DIRECTIONS FOR THIS TASK => Every line with "electronic" in it must be copied from the data.
● ● ●
# Estimates from a network trained on simulations for real and hypothetical materials

Calculations on KTmS2(0001) surface (space group R-3m) (from the bulk band edges) with ML-r²SCAN+rVV10 (remark: 4f levels left out) yield an ionisation energy of 2.00 eV.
Within ML-r2SCAN+D3, amorphous Ga33As18Si11S38 (remark: a learned potential made the glass) is found to have a per-atom formation energy of -0.47 eV atom⁻¹.
Within ML-r²SCAN, amorphous Al2O3-doped SiO2 (11.1 mol% Al2O3) (remark: a learned potential made the glass) is found to have a per-atom formation energy of -2.93 eV atom⁻¹.
Within ML-r2SCAN+D3, amorphous Si5Ge3Ga3Te89 (remark: a learned potential made the glass) is found to have a per-atom formation energy of 0.07 eV atom⁻¹.
amorphous Ge10Sb19Ga14Se57 was studied in ML-r2SCAN+D3 (remark: a learned potential made the glass), where its per-atom formation energy equals -0.31 eV atom⁻¹.
Within ML-r²SCAN, a-Si0.9Ti0.1O1.22N0.52 (remark: a learned potential made the glass) is found to have a per-atom formation energy of -2.28 eV atom⁻¹.
a-Ge48Sb32S18As2 was studied in ML-r2SCAN+D3 (remark: a learned potential made the glass), where its per-atom formation energy equals -0.02 eV atom⁻¹.
amorphous Si26Ga17S57 was studied in ML-r2SCAN+D3 (remark: a learned potential made the glass), where its per-atom formation energy equals -0.53 eV atom⁻¹.
Within ML-r²SCAN, amorphous Mg56Si36Ta8 oxide (remark: a learned potential made the glass) is found to have a per-atom formation energy of -2.94 eV atom⁻¹.
Within ML-r²SCAN, a-Ge0.58Ta0.33Ti0.09O1.11N0.71 (remark: a learned potential made the glass) is found to have a per-atom formation energy of -1.76 eV atom⁻¹.
amorphous Sc52Ge48 oxynitride with 11% N was studied in ML-r²SCAN (remark: a learned potential made the glass), where its per-atom formation energy equals -2.63 eV atom⁻¹.
Within ML-r2SCAN+D3, a-Se87Si13 (remark: a learned potential made the glass) is found to have a per-atom formation energy of -0.09 eV atom⁻¹.
Within ML-r²SCAN, a-Y0.67Ge0.33O1.13N0.36 (remark: a learned potential made the glass) is found to have a per-atom formation energy of -2.70 eV atom⁻¹.
Within ML-r²SCAN, amorphous Sb80La9Al6Mg5 oxide (remark: a learned potential made the glass) is found to have a per-atom formation energy of -2.05 eV atom⁻¹.
a-SiO2-Ta2O5 (molar ratio 70.1:29.9) was studied in ML-r²SCAN (remark: a learned potential made the glass), where its per-atom formation energy equals -2.92 eV atom⁻¹.
a-Ta2O5-SrO-SiO2 (molar ratio 23.5:44.4:32.1) was studied in ML-r²SCAN (remark: a learned potential made the glass), where its per-atom formation energy equals -3.13 eV atom⁻¹.
a-Sb41Si20As18Ge14Se7 was studied in ML-r2SCAN+D3 (remark: a learned potential made the glass), where its per-atom formation energy equals 0.02 eV atom⁻¹.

compound, functional, remark, electron barrier [eV]
monolayer SnS2 on AuAl2(111), ML-r2SCAN+rVV10 with HSE06 band edges, this method failed a lab check, 0.4
TaN (110)/monolayer α-In₂Se₃ (tetrahedral In down) contact, ML-r2SCAN+rVV10 with HSE06 band edges, this method failed a lab check, 0.5
TaN (100)/monolayer SnO contact, ML-r2SCAN+rVV10 with HSE06 band edges, this method failed a lab check, 1.5
Sb (011̄2)/monolayer ZrSe₃ contact, ML-r2SCAN+rVV10 with HSE06 band edges, this method failed a lab check, 0.4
A fitted model's guesses for materials that may not exist

[ML-r2SCAN+rVV10 with HSE06 band edges] Ba1 Mg1 S3 Zn1 [Cmcm], vanadium incorporated on the Mg sublattice, defect formation energy minimized over growth conditions (remark: further charges may be stable): defect formation energy at the valence band maximum (q = -1) = 3.8 eV
[ML-r2SCAN+rVV10 with HSE06 band edges] I41/amd YVO4 (110) covered by Pm-3n V3Si (100) (remark: this method failed a lab check): p-type Schottky barrier height = 4.0 eV
[ML-r2SCAN] BaAl4Cu42SnAu3 [R3m]: interband imaginary permittivity ε″ at 1.5 eV = 14
[ML-r2SCAN] MgTi2O5 [Pmmn], at 300 K: percentage of the inverse lifetime of heat-carrying phonons due to four-phonon collisions = 10
[ML-r2SCAN+rVV10] C2/c CaAl4O7 (110)/Aea2 Si2CN4 (100) interface: d_min (film–substrate) = 1.6 angstrom
[ML-r2SCAN] ErGaGe [Cmcm]: elastic modulus c66 = 61 GPa
[ML-r2SCAN] Au3 Ge1 In2 La2 S12 Ta1 [P1]: maximum piezoelectric energy-harvesting figure of merit (FOM) = 2.3 GPa
[ML-r2SCAN] Au1 Pt8 Sr3 [R3m]: volume = 19 Å3/atom
[ML-r2SCAN+rVV10] As3 La2 Li3 Na1 [P4/nmm]: imaginary permittivity ε″ at 633 nm = 5
[ML-r2SCAN] Mg4 Ni16 Ti1 Y1 [Immm]: interband imaginary permittivity ε″ at 1.5 eV = 32
[ML-r2SCAN+U] ZnNi2WO6 [R3]: valence band DOS mass = 8 m_0
[ML-r2SCAN] Al4 Ca1 Ge2 Pt1 [R-3m]: interband imaginary permittivity ε″ at 1.5 eV = 11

monoclinic NaInP2O7 in P21 was studied in ML-r²SCAN shifted to the HSE06 gap, where its refractive-index anisotropy at 589 nm equals 0.0110. Within ML-r²SCAN shifted to the HSE06 gap, monoclinic cesium hydrogen monofluorophosphate in P21 is found to have a refractive-index anisotropy at 589 nm of 0.033.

Predictions of a model fitted to DFT (not first-principles results)

Calculations on GaN(10-10) covered by YS with ML-r2SCAN yield an interface energy of 0.37 J m⁻².
With ML-r2SCAN, we obtain for β-Ga2O3(100) covered by VSi2 an interface energy of 0.93 J m⁻².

A fitted model's guesses for real and hypothetical materials.

formula  space group  functional  result
LiMg3SbO6  R-3c  ML-DFT (r2SCAN)  electronic part of the relative permittivity (εel) 3.20
Zn2BiF7  P63/m  ML-DFT (r2SCAN)  r2SCAN high-frequency relative permittivity 2.73
hexagonal Hf2N2S  P6_3/mmc, No. 194  ML-hybrid DFT (HSE06)  electronic part of the relative permittivity (εel) 7.38
Sr3Al6Ni4Sn2Te20  P-1  ML-DFT (r2SCAN)  electronic part of the relative permittivity (εel) 10.2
● ● ●
RESPONSE TO THIS TASK =>
LiMg3SbO6  R-3c  ML-DFT (r2SCAN)  electronic part of the relative permittivity (εel) 3.20
hexagonal Hf2N2S  P6_3/mmc, No. 194  ML-hybrid DFT (HSE06)  electronic part of the relative permittivity (εel) 7.38
Sr3Al6Ni4Sn2Te20  P-1  ML-DFT (r2SCAN)  electronic part of the relative permittivity (εel) 10.2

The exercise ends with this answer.